What you will do >>
Below are some records. Return exactly the lines from the one containing "W 1.82 2.574 10.474" through the one containing "W 0.924 9.056 12.658", both included, and only those.

Data provided >>
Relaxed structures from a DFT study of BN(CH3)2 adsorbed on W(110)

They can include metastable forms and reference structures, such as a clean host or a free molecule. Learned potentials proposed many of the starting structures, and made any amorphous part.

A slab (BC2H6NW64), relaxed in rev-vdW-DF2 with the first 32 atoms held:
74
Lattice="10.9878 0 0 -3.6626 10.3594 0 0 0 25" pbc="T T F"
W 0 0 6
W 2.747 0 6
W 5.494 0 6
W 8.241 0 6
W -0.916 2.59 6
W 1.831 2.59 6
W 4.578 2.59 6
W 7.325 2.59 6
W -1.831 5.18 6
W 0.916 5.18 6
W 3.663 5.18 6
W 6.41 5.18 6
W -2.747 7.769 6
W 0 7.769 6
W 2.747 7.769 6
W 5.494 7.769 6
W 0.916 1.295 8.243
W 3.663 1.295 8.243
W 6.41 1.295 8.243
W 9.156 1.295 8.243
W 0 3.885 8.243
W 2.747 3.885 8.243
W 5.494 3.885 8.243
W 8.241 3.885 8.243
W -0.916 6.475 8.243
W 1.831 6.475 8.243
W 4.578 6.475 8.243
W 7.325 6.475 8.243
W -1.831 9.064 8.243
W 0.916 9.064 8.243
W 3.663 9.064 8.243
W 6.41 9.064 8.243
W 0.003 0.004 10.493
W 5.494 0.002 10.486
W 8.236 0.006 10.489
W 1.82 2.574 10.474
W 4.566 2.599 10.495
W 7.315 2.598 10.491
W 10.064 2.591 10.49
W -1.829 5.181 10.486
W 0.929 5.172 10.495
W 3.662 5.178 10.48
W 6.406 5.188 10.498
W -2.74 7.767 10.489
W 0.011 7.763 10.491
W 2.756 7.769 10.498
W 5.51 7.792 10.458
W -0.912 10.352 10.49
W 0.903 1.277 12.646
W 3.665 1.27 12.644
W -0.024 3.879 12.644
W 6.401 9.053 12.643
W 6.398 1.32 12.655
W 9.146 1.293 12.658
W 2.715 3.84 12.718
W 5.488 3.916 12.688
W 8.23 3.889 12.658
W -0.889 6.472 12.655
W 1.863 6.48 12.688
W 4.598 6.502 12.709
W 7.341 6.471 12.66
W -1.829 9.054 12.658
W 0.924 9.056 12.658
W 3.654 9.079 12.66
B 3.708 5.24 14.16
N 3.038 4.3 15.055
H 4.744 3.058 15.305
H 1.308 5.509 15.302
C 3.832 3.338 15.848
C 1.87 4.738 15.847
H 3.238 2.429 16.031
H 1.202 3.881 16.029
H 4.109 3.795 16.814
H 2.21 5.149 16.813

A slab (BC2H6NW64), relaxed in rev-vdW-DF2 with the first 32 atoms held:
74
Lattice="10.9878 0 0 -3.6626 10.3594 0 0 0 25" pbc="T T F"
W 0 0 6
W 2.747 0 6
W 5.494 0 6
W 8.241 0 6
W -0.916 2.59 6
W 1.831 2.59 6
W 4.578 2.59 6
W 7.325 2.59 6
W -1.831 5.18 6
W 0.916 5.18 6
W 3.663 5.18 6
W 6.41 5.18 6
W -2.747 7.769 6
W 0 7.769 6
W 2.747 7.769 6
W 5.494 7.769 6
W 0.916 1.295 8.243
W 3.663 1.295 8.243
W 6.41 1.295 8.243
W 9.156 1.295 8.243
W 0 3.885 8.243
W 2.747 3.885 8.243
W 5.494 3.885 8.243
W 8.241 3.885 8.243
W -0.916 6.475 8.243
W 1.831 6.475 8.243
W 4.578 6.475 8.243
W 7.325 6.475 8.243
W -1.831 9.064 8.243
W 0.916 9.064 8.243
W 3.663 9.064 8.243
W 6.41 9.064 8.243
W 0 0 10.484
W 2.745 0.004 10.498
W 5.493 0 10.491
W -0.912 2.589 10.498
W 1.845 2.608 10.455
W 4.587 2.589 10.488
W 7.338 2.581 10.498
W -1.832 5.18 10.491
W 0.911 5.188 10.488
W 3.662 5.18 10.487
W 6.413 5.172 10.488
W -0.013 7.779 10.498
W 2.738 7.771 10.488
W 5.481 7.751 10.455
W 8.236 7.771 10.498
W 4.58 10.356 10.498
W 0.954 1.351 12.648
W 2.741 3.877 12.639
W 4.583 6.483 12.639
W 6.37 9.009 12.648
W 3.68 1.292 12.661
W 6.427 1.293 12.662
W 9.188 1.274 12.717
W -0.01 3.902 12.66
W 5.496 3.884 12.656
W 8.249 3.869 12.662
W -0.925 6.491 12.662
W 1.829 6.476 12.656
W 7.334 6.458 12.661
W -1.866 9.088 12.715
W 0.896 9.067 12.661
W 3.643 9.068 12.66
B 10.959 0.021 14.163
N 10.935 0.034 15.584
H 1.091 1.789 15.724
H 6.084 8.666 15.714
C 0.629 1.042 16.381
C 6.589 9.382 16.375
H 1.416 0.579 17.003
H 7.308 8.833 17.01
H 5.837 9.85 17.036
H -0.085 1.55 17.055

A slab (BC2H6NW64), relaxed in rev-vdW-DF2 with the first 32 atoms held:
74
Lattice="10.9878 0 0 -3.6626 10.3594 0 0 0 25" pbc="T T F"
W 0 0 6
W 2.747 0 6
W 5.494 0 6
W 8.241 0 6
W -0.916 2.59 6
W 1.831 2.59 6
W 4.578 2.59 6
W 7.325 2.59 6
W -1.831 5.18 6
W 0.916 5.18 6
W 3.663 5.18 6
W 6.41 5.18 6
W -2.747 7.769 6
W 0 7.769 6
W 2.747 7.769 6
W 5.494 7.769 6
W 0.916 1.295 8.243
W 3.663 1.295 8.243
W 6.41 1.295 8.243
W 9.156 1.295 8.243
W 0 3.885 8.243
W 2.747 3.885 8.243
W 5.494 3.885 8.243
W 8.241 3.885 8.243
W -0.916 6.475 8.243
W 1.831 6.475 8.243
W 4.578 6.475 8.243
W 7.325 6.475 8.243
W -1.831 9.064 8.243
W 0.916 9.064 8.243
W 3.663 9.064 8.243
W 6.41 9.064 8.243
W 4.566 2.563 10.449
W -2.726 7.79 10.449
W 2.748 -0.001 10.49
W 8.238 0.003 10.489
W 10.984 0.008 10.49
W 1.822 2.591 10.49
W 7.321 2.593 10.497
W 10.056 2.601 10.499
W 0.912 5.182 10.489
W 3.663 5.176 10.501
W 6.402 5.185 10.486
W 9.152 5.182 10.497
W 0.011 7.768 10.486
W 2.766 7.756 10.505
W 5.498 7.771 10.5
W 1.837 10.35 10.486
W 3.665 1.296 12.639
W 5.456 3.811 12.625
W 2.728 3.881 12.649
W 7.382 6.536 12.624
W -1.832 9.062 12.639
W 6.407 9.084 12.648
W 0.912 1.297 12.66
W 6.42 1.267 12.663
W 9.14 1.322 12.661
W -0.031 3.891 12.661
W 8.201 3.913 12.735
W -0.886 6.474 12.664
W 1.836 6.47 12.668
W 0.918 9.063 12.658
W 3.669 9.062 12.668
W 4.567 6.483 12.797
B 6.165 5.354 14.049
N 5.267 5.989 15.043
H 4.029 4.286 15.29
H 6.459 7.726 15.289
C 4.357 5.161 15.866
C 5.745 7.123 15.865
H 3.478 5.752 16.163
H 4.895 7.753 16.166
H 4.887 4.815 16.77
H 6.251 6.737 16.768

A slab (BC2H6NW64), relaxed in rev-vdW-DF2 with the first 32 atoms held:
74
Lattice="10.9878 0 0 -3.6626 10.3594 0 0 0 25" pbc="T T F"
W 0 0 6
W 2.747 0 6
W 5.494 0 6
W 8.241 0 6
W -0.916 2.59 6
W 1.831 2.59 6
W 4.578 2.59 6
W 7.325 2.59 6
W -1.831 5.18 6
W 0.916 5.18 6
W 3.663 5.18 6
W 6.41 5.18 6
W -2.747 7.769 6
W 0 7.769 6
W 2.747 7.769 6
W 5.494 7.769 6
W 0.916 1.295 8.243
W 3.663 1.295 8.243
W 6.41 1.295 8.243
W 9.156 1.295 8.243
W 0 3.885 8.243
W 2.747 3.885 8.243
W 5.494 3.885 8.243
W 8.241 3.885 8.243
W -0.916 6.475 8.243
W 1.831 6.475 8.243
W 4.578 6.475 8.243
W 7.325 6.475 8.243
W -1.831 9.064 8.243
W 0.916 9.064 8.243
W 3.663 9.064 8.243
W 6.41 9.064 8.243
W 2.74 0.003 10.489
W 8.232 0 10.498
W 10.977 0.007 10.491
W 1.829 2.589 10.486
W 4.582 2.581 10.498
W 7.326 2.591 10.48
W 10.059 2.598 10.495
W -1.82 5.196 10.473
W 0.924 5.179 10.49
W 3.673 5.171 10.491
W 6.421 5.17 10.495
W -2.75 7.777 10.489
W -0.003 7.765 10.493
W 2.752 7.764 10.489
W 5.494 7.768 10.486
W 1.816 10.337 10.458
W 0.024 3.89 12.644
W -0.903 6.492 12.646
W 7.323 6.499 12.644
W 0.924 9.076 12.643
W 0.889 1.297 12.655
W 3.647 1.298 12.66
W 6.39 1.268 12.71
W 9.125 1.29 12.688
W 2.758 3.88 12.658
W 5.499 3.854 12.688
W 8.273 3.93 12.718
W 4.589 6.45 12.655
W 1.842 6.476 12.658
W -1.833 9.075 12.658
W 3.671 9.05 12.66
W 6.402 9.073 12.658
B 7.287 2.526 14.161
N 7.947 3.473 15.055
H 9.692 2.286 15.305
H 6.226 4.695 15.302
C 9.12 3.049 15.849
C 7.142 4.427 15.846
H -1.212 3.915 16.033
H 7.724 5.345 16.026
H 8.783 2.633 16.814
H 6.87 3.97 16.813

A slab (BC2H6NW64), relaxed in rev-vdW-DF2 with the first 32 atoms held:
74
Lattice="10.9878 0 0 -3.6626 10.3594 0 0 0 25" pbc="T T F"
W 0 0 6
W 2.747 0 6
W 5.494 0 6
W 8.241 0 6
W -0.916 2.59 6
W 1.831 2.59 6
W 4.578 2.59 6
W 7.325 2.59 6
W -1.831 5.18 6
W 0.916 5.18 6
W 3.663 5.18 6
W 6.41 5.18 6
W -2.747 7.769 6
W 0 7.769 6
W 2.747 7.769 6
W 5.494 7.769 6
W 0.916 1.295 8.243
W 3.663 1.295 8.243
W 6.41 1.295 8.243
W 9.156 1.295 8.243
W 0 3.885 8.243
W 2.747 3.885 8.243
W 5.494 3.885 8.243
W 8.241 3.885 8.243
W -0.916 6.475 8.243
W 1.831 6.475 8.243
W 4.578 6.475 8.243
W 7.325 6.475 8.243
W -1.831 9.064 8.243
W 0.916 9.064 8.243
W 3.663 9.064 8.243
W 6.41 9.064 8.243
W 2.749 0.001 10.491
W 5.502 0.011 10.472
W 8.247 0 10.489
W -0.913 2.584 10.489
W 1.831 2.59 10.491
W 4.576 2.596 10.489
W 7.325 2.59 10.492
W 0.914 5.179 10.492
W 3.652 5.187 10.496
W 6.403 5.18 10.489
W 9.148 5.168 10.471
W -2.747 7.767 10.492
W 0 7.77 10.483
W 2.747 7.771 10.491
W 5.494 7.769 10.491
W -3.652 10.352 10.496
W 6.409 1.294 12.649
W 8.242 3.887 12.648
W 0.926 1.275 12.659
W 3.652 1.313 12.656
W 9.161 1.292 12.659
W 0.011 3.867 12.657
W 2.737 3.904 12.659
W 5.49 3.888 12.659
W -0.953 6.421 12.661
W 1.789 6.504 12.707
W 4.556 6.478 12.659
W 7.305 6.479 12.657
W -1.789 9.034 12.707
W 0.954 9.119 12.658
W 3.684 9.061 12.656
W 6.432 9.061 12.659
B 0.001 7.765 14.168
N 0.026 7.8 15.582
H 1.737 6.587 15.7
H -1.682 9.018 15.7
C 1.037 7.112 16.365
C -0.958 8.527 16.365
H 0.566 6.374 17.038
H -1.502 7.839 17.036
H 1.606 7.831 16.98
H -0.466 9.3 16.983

Exercise result >>
W 1.82 2.574 10.474
W 4.566 2.599 10.495
W 7.315 2.598 10.491
W 10.064 2.591 10.49
W -1.829 5.181 10.486
W 0.929 5.172 10.495
W 3.662 5.178 10.48
W 6.406 5.188 10.498
W -2.74 7.767 10.489
W 0.011 7.763 10.491
W 2.756 7.769 10.498
W 5.51 7.792 10.458
W -0.912 10.352 10.49
W 0.903 1.277 12.646
W 3.665 1.27 12.644
W -0.024 3.879 12.644
W 6.401 9.053 12.643
W 6.398 1.32 12.655
W 9.146 1.293 12.658
W 2.715 3.84 12.718
W 5.488 3.916 12.688
W 8.23 3.889 12.658
W -0.889 6.472 12.655
W 1.863 6.48 12.688
W 4.598 6.502 12.709
W 7.341 6.471 12.66
W -1.829 9.054 12.658
W 0.924 9.056 12.658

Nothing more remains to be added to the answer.